TASK. Repeat the lines of the data exactly, from the first one through the one that contains "CaCs$_3$Cl$_5$ & I4/mcm".

MATERIAL SHOWN.
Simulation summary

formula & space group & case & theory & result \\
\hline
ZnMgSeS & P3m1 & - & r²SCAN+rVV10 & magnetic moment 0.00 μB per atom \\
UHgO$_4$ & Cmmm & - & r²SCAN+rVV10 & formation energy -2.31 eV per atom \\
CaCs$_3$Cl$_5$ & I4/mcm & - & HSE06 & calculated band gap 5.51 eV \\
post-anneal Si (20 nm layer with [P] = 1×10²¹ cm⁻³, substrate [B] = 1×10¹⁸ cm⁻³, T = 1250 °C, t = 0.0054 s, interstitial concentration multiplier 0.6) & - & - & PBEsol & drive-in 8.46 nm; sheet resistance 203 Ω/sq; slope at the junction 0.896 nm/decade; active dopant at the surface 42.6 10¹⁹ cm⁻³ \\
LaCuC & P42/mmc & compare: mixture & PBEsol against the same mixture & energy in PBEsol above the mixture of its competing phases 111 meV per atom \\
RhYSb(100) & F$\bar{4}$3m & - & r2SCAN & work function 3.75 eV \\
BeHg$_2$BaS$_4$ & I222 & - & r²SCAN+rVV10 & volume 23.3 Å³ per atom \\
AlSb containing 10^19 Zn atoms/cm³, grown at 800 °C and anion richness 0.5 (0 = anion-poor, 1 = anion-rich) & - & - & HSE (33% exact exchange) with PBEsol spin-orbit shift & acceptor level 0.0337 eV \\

ANSWER TO THE PROBLEM.
Simulation summary

formula & space group & case & theory & result \\
\hline
ZnMgSeS & P3m1 & - & r²SCAN+rVV10 & magnetic moment 0.00 μB per atom \\
UHgO$_4$ & Cmmm & - & r²SCAN+rVV10 & formation energy -2.31 eV per atom \\
CaCs$_3$Cl$_5$ & I4/mcm & - & HSE06 & calculated band gap 5.51 eV \\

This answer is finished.